■ **Task goal**
Please work out how many lines in the material contain "PLYP" and give only that figure.

■ **Data to use**
....
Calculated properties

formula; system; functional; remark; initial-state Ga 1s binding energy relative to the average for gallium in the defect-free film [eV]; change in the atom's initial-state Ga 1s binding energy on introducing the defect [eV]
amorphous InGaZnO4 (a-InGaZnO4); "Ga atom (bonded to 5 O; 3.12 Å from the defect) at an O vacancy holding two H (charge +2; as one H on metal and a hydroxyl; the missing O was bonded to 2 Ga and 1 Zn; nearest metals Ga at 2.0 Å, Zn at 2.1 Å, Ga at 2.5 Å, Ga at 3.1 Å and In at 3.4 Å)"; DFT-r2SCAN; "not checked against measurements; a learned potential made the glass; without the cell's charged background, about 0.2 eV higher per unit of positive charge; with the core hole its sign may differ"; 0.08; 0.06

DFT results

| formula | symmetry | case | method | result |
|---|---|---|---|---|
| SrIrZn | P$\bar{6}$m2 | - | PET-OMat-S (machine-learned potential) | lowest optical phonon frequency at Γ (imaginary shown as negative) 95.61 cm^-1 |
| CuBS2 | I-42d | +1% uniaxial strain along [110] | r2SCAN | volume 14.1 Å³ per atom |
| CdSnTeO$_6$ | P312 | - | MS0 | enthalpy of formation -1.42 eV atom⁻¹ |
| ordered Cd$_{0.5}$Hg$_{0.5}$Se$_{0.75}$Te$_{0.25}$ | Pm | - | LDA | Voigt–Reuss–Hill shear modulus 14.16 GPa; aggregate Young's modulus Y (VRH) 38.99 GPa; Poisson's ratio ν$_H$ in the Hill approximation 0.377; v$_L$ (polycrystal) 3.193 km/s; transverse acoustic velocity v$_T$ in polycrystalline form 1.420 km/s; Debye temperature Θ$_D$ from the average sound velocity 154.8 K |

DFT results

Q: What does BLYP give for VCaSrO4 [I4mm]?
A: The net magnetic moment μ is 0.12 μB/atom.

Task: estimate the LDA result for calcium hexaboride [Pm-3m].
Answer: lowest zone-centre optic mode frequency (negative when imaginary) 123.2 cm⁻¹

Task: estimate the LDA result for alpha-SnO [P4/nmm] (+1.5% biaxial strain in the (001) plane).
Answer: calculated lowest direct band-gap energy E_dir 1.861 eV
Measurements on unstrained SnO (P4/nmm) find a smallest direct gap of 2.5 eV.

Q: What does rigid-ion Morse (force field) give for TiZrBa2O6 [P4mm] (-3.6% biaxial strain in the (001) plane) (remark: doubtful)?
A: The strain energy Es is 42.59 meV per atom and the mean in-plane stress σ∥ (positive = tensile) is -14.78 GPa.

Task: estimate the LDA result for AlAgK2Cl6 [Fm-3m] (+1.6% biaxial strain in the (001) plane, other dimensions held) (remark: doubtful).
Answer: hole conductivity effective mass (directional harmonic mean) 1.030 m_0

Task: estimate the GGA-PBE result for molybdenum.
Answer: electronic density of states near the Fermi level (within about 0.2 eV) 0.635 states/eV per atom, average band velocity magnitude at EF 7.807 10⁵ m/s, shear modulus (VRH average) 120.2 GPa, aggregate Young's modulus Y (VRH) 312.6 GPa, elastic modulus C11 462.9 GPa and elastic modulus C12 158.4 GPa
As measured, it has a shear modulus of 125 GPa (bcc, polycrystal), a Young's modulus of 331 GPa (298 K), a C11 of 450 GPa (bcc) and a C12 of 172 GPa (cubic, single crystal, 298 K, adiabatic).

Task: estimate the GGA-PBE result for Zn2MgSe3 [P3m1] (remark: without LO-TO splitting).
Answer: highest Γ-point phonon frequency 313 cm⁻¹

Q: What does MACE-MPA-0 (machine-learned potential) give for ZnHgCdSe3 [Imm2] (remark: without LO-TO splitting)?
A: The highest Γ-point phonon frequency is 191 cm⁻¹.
....
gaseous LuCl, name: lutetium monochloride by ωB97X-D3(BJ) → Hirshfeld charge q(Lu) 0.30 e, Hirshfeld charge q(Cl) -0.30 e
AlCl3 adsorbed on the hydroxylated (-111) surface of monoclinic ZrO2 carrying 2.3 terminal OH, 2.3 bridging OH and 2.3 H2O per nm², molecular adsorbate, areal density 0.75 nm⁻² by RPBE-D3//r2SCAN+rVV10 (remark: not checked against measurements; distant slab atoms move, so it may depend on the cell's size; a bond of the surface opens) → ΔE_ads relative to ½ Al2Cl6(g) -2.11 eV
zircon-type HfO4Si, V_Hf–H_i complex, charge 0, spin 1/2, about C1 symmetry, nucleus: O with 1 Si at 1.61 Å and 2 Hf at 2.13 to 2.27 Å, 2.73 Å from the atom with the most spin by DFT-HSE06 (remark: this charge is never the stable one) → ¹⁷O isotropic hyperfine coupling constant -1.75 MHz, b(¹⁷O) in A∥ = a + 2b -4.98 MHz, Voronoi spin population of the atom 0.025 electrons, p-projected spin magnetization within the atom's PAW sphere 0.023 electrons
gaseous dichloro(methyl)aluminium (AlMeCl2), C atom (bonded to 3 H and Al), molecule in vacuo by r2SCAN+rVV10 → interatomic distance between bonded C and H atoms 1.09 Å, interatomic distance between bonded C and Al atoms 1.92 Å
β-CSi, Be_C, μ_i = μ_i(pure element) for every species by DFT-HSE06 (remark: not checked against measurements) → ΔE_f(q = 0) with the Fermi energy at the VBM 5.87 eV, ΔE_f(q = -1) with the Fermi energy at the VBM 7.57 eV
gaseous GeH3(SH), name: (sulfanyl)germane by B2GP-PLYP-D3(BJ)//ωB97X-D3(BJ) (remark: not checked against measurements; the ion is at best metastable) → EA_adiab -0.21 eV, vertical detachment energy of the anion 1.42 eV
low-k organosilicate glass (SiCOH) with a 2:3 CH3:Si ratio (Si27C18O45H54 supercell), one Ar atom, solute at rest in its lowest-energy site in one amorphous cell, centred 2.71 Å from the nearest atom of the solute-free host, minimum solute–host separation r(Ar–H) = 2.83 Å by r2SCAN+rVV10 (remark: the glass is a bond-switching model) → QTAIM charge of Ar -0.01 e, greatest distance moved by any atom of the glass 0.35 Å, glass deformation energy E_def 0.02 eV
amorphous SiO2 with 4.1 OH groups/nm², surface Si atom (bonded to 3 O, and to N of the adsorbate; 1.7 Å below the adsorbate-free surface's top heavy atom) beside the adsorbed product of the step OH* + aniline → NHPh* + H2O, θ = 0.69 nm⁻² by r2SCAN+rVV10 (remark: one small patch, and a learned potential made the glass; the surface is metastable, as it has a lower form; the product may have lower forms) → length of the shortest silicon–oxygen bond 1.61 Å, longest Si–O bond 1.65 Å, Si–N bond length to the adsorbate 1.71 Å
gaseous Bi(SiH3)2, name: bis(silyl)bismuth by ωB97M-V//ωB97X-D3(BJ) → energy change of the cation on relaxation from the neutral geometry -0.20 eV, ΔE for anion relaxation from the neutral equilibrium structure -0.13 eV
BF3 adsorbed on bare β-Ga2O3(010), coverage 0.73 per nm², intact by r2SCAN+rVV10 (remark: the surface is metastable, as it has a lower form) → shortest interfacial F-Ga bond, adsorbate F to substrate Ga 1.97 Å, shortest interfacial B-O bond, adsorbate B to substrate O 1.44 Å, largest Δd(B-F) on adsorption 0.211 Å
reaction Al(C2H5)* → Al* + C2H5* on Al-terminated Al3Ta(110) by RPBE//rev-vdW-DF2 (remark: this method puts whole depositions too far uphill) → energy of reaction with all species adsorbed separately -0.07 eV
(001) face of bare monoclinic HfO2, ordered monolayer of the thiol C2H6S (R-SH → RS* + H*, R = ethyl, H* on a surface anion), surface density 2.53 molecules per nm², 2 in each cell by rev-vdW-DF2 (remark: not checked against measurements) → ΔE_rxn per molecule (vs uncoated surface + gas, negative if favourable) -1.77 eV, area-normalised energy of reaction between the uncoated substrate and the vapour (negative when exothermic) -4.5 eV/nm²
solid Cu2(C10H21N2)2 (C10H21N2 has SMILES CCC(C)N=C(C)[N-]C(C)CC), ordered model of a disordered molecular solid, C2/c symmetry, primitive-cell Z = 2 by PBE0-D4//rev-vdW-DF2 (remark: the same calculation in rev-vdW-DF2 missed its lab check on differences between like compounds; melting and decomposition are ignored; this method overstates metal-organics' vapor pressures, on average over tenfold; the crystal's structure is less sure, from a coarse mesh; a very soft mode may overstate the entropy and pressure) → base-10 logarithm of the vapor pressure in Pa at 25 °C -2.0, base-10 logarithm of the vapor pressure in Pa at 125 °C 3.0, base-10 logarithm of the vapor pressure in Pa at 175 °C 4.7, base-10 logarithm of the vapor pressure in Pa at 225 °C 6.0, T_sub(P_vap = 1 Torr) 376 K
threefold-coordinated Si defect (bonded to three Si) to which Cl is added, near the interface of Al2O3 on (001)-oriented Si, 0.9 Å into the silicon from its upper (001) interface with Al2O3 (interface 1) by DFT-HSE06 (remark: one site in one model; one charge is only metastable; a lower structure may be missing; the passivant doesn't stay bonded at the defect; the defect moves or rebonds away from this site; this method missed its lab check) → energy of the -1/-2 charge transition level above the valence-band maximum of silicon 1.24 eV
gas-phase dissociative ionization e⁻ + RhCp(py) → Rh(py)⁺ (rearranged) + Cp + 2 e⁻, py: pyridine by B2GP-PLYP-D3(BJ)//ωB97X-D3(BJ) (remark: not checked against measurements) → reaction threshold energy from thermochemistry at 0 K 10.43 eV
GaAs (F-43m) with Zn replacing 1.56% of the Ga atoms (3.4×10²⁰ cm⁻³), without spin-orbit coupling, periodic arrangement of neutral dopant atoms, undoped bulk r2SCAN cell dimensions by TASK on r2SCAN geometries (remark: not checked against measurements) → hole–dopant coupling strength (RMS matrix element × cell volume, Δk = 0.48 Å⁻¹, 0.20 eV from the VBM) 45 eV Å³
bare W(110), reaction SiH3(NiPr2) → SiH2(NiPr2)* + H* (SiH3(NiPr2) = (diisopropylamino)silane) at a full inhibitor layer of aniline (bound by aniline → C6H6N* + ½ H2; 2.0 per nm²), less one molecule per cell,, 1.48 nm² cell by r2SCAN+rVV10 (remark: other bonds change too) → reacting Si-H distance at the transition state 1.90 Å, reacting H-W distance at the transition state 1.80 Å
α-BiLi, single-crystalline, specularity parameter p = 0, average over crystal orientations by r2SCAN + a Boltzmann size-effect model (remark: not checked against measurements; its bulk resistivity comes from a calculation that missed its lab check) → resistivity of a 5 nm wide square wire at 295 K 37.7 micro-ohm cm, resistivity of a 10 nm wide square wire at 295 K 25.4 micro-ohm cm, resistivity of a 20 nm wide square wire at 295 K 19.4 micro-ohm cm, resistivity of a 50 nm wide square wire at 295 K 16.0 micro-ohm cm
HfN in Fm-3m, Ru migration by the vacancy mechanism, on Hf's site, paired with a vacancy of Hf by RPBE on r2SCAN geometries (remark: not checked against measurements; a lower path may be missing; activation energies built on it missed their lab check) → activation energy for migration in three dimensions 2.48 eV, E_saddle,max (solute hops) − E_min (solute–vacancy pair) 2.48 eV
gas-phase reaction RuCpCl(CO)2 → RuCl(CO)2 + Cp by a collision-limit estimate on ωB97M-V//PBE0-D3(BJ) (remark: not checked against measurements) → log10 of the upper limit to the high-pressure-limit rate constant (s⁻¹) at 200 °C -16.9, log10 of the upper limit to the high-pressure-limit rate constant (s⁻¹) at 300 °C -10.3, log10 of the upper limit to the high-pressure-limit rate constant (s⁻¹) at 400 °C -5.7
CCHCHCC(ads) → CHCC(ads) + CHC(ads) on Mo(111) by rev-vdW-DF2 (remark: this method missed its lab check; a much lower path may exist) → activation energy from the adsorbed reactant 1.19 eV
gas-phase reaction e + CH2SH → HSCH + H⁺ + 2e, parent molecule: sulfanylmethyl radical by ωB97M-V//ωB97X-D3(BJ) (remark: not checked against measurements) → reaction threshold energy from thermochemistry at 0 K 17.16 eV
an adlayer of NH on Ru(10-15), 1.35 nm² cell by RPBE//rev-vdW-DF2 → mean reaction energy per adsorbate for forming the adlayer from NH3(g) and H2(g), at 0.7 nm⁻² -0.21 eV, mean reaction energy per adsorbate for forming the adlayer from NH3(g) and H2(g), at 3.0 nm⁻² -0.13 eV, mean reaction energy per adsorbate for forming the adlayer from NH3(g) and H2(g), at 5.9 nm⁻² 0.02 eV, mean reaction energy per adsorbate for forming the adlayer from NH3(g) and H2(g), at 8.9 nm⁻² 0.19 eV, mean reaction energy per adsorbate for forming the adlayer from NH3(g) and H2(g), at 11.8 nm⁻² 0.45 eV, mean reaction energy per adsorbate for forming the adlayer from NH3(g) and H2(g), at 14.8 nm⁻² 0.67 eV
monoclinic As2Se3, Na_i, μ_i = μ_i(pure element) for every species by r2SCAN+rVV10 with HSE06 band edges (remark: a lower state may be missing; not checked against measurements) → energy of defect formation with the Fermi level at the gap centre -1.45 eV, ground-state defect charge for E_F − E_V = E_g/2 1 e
....
■ **Exercise result**
2